--- About this exercise ---
Look for the line containing "limit | 20.81 |" in the entries below, then print that line and all that follow it exactly.

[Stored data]
First-principles data

| Formula | Theory | Remark | Base-10 logarithm of the doping limit per cm³ |
|---|---|---|---|
| BP, doped with 10^19.6 cm⁻³ Be, grown at 1100 °C with anion share 0.5 | VASP (PBEsol with hybrid band edges) | in holes, at the solubility limit | 18.64 |
| solid solution of 50% Si in Ge grown at 900 °C and containing 10^18.7 B dopant atoms per cm³ | VASP (PBEsol with hybrid band edges) | in holes, at the solubility limit | 19.31 |
| 4H-SiC, doped with 10^20.3 cm⁻³ Al, grown at 2200 °C with anion share 1 | VASP (PBEsol with hybrid band edges) | in holes, at the solubility limit | 18.02 |
| crystal of MoSe2 with niobium doping of 10^15.3 per cm³, thermally annealed at 650 °C following 675 °C growth at anion share 0.6 under hydrogen at 10^−0.5 bar | VASP (PBEsol with hybrid band edges) | in holes, at the solubility limit | 20.66 |
| GaAs, doped with 10^18.5 cm⁻³ Zn, grown at 900 °C with anion share 0.5 | Our DFT code (r²SCAN) | in holes, at the solubility limit | 20.67 |
| solid solution of 35% Si in Ge grown at 900 °C and containing 10^19.5 Ga dopant atoms per cm³ | VASP (PBEsol) | in holes, at the solubility limit | 20.81 |
| GaSb–GaAs alloy (45% GaAs) doped with Zn to 10^17.8 cm⁻³, grown at 450 °C, anion share 0.5 and a hydrogen partial pressure of 10^−1 bar, with a post-growth anneal at 450 °C | HSE (33% exact exchange) defect energies in mass action | in holes, at the solubility limit | 19.87 |
| gallium-doped germanium with a dopant concentration of 10^19.7 cm⁻³, grown at 900 °C under a hydrogen partial pressure of 10^−2.5 bar | VASP (PBEsol) | in holes, at the solubility limit | 20.96 |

--- Task output ---
| solid solution of 35% Si in Ge grown at 900 °C and containing 10^19.5 Ga dopant atoms per cm³ | VASP (PBEsol) | in holes, at the solubility limit | 20.81 |
| GaSb–GaAs alloy (45% GaAs) doped with Zn to 10^17.8 cm⁻³, grown at 450 °C, anion share 0.5 and a hydrogen partial pressure of 10^−1 bar, with a post-growth anneal at 450 °C | HSE (33% exact exchange) defect energies in mass action | in holes, at the solubility limit | 19.87 |
| gallium-doped germanium with a dopant concentration of 10^19.7 cm⁻³, grown at 900 °C under a hydrogen partial pressure of 10^−2.5 bar | VASP (PBEsol) | in holes, at the solubility limit | 20.96 |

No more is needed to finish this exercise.